### Task instructions
Where a line contains the word "growth", copy that line from the records below.

(Data excerpts)
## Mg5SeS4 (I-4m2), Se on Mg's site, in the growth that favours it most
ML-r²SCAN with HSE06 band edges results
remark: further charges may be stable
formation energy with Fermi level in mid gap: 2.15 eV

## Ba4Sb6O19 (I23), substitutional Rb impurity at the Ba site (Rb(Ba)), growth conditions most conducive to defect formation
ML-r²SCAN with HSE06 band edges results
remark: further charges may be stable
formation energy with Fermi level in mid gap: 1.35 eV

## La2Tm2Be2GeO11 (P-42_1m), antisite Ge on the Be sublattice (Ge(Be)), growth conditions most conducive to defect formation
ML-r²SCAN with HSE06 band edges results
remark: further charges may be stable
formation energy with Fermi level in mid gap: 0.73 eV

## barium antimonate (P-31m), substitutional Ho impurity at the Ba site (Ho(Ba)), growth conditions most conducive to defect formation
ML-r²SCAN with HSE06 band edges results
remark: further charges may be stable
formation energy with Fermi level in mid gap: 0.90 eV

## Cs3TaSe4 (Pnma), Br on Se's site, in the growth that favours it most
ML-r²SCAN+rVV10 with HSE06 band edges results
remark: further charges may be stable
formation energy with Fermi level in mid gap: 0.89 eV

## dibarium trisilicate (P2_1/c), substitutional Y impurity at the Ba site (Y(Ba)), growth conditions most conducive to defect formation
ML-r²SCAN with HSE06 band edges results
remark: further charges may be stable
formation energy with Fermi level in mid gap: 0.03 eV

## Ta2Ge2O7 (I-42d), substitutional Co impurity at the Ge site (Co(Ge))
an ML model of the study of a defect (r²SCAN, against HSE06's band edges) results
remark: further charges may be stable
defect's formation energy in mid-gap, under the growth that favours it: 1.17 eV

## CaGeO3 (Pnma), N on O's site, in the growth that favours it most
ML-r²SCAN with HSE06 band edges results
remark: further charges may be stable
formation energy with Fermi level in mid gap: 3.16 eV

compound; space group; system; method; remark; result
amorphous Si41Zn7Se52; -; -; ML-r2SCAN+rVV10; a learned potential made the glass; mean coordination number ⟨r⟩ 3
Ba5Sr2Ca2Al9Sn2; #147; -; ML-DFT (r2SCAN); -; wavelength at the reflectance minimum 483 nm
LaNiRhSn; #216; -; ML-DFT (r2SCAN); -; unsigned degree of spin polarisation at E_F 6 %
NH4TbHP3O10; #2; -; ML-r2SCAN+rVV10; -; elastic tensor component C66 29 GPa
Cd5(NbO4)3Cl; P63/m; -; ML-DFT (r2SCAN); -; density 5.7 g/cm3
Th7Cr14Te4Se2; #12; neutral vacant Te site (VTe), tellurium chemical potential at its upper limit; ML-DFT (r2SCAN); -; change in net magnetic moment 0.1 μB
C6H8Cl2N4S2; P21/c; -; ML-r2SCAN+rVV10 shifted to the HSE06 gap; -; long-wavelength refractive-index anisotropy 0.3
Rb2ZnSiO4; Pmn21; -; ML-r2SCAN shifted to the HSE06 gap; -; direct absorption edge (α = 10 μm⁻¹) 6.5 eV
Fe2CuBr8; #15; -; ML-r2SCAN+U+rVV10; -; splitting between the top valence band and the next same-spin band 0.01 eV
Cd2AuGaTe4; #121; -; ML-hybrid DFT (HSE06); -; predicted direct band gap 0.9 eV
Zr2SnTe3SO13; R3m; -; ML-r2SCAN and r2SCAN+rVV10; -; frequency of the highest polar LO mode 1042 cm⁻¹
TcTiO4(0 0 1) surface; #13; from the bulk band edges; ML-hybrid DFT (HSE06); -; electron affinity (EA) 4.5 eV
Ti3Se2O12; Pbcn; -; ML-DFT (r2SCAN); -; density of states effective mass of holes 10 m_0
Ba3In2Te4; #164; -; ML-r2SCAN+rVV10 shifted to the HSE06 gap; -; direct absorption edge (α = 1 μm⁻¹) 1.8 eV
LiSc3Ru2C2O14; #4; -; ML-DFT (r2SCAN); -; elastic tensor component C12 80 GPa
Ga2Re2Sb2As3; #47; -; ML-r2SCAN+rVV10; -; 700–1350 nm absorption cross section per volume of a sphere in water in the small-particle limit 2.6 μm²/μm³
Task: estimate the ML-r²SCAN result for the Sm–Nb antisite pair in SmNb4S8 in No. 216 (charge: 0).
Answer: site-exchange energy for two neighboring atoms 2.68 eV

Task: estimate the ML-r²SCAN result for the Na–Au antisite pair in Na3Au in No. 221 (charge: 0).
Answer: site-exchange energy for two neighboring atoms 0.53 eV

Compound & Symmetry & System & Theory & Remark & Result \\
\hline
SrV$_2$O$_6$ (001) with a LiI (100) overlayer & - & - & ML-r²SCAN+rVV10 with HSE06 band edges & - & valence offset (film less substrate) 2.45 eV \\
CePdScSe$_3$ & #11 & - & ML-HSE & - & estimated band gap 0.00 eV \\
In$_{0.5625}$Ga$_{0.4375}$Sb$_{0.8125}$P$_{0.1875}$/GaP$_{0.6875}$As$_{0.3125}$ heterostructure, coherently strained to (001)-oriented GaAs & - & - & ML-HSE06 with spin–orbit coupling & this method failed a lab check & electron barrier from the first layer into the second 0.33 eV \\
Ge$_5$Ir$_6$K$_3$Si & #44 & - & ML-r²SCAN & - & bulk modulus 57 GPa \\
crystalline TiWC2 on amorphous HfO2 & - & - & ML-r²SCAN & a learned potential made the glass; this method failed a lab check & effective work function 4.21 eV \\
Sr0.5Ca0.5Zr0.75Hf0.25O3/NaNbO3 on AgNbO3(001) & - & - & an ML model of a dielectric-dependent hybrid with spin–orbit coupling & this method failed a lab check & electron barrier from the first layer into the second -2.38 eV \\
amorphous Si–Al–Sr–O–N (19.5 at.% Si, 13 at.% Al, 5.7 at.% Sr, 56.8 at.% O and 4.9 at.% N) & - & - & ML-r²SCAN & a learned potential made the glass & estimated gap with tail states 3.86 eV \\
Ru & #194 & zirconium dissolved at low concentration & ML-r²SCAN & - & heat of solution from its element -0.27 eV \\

### Response for this exercise
## Mg5SeS4 (I-4m2), Se on Mg's site, in the growth that favours it most
## Ba4Sb6O19 (I23), substitutional Rb impurity at the Ba site (Rb(Ba)), growth conditions most conducive to defect formation
## La2Tm2Be2GeO11 (P-42_1m), antisite Ge on the Be sublattice (Ge(Be)), growth conditions most conducive to defect formation
## barium antimonate (P-31m), substitutional Ho impurity at the Ba site (Ho(Ba)), growth conditions most conducive to defect formation
## Cs3TaSe4 (Pnma), Br on Se's site, in the growth that favours it most
## dibarium trisilicate (P2_1/c), substitutional Y impurity at the Ba site (Y(Ba)), growth conditions most conducive to defect formation
defect's formation energy in mid-gap, under the growth that favours it: 1.17 eV
## CaGeO3 (Pnma), N on O's site, in the growth that favours it most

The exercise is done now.